» PROMPT
Your answer should be the lines below from the one with "[DFT-r2SCAN] PtRhRu [Imm2, #44]: reflectance" to the one with "ω_max(Γ) 592 cm⁻¹", both included, given again exactly and with nothing added.

[Dataset entries]
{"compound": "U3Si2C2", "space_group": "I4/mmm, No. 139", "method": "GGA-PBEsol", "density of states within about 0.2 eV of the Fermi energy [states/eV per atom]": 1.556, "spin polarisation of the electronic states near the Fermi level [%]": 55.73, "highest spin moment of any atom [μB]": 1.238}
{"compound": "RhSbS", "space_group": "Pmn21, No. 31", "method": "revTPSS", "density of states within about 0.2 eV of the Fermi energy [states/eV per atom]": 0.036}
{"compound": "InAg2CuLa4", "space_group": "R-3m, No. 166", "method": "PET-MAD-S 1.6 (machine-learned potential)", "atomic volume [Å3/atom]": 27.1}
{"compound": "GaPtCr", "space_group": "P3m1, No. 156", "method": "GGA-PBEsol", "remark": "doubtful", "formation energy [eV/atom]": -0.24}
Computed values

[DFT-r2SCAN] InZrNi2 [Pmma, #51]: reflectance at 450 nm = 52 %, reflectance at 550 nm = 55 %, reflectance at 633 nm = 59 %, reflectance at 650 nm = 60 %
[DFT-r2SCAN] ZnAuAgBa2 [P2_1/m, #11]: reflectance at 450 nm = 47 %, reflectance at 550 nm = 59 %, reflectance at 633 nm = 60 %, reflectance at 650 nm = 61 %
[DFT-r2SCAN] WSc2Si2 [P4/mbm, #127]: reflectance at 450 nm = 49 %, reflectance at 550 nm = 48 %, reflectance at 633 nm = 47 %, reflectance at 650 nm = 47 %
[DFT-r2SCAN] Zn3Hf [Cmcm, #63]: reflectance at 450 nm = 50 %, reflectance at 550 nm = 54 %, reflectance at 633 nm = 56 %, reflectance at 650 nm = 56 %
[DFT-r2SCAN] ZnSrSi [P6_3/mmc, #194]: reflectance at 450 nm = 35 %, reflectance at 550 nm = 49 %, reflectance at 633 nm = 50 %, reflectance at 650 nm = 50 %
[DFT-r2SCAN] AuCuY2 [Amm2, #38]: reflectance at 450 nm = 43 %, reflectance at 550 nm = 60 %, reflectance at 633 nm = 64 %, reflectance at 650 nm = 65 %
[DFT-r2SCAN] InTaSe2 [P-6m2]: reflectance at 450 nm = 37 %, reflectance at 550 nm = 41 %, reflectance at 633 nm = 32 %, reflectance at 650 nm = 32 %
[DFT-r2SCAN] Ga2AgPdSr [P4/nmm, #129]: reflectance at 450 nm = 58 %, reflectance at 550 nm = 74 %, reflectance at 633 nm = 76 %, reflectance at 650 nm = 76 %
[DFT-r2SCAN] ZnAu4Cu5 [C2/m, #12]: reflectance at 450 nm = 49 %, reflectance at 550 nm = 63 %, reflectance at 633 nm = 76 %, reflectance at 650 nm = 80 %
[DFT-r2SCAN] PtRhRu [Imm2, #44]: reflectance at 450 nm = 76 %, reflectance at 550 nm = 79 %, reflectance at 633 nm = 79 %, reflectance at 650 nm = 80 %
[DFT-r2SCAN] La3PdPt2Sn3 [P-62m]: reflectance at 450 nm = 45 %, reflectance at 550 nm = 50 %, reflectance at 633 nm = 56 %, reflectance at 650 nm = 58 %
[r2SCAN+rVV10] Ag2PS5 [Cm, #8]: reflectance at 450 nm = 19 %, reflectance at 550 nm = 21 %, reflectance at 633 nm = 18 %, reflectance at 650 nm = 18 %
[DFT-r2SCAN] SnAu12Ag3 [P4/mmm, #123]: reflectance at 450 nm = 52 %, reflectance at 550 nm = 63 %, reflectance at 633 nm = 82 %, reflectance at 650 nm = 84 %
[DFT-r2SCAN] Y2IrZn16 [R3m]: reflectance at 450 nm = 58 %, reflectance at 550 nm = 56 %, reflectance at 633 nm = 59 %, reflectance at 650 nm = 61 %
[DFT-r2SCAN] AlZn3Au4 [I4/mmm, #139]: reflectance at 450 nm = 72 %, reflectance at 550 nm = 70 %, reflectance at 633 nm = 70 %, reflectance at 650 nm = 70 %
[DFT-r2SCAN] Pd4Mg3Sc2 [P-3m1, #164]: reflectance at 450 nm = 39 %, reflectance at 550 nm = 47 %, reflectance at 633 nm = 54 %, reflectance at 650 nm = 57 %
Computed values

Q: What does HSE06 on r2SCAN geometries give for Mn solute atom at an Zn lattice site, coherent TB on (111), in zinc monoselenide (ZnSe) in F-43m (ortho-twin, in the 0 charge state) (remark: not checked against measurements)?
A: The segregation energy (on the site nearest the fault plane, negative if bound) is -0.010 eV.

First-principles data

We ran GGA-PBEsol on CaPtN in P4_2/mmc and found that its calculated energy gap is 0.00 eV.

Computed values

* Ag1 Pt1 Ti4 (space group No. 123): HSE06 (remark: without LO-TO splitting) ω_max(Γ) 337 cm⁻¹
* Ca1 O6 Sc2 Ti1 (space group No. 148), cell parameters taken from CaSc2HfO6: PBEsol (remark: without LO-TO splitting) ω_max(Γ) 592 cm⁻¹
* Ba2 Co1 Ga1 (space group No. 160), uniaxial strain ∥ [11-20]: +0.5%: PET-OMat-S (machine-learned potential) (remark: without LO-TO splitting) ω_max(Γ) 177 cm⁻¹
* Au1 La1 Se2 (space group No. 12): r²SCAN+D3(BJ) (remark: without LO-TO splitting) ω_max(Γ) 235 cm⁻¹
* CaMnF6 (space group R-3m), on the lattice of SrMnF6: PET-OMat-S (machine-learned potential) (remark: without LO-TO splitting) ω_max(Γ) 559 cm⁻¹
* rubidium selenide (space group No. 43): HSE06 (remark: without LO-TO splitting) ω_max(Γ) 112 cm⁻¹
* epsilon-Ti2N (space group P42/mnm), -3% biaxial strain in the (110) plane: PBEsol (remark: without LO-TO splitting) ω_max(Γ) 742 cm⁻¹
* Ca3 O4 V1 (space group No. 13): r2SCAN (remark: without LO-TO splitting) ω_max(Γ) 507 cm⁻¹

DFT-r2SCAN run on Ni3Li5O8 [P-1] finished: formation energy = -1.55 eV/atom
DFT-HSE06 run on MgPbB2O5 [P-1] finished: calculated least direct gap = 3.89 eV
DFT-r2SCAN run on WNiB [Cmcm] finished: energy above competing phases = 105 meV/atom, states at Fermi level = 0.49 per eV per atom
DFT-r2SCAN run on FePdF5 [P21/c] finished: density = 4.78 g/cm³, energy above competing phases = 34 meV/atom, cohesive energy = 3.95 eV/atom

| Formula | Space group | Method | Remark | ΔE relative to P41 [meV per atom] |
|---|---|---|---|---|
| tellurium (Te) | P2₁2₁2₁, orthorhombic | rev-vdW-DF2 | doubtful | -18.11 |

» EXERCISE OUTPUT
[DFT-r2SCAN] PtRhRu [Imm2, #44]: reflectance at 450 nm = 76 %, reflectance at 550 nm = 79 %, reflectance at 633 nm = 79 %, reflectance at 650 nm = 80 %
[DFT-r2SCAN] La3PdPt2Sn3 [P-62m]: reflectance at 450 nm = 45 %, reflectance at 550 nm = 50 %, reflectance at 633 nm = 56 %, reflectance at 650 nm = 58 %
[r2SCAN+rVV10] Ag2PS5 [Cm, #8]: reflectance at 450 nm = 19 %, reflectance at 550 nm = 21 %, reflectance at 633 nm = 18 %, reflectance at 650 nm = 18 %
[DFT-r2SCAN] SnAu12Ag3 [P4/mmm, #123]: reflectance at 450 nm = 52 %, reflectance at 550 nm = 63 %, reflectance at 633 nm = 82 %, reflectance at 650 nm = 84 %
[DFT-r2SCAN] Y2IrZn16 [R3m]: reflectance at 450 nm = 58 %, reflectance at 550 nm = 56 %, reflectance at 633 nm = 59 %, reflectance at 650 nm = 61 %
[DFT-r2SCAN] AlZn3Au4 [I4/mmm, #139]: reflectance at 450 nm = 72 %, reflectance at 550 nm = 70 %, reflectance at 633 nm = 70 %, reflectance at 650 nm = 70 %
[DFT-r2SCAN] Pd4Mg3Sc2 [P-3m1, #164]: reflectance at 450 nm = 39 %, reflectance at 550 nm = 47 %, reflectance at 633 nm = 54 %, reflectance at 650 nm = 57 %
Computed values

Q: What does HSE06 on r2SCAN geometries give for Mn solute atom at an Zn lattice site, coherent TB on (111), in zinc monoselenide (ZnSe) in F-43m (ortho-twin, in the 0 charge state) (remark: not checked against measurements)?
A: The segregation energy (on the site nearest the fault plane, negative if bound) is -0.010 eV.

First-principles data

We ran GGA-PBEsol on CaPtN in P4_2/mmc and found that its calculated energy gap is 0.00 eV.

Computed values

* Ag1 Pt1 Ti4 (space group No. 123): HSE06 (remark: without LO-TO splitting) ω_max(Γ) 337 cm⁻¹
* Ca1 O6 Sc2 Ti1 (space group No. 148), cell parameters taken from CaSc2HfO6: PBEsol (remark: without LO-TO splitting) ω_max(Γ) 592 cm⁻¹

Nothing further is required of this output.